■ Task requirements ■
Your task is to retype each line of the data below exactly.

■ Dataset extract ■
DFT results

| Formula | Symmetry | Case | Functional | Remark | Electron effective mass m* [m_e] | experiment |
|---|---|---|---|---|---|---|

■ Exercise output ■
DFT results

| Formula | Symmetry | Case | Functional | Remark | Electron effective mass m* [m_e] | experiment |
|---|---|---|---|---|---|---|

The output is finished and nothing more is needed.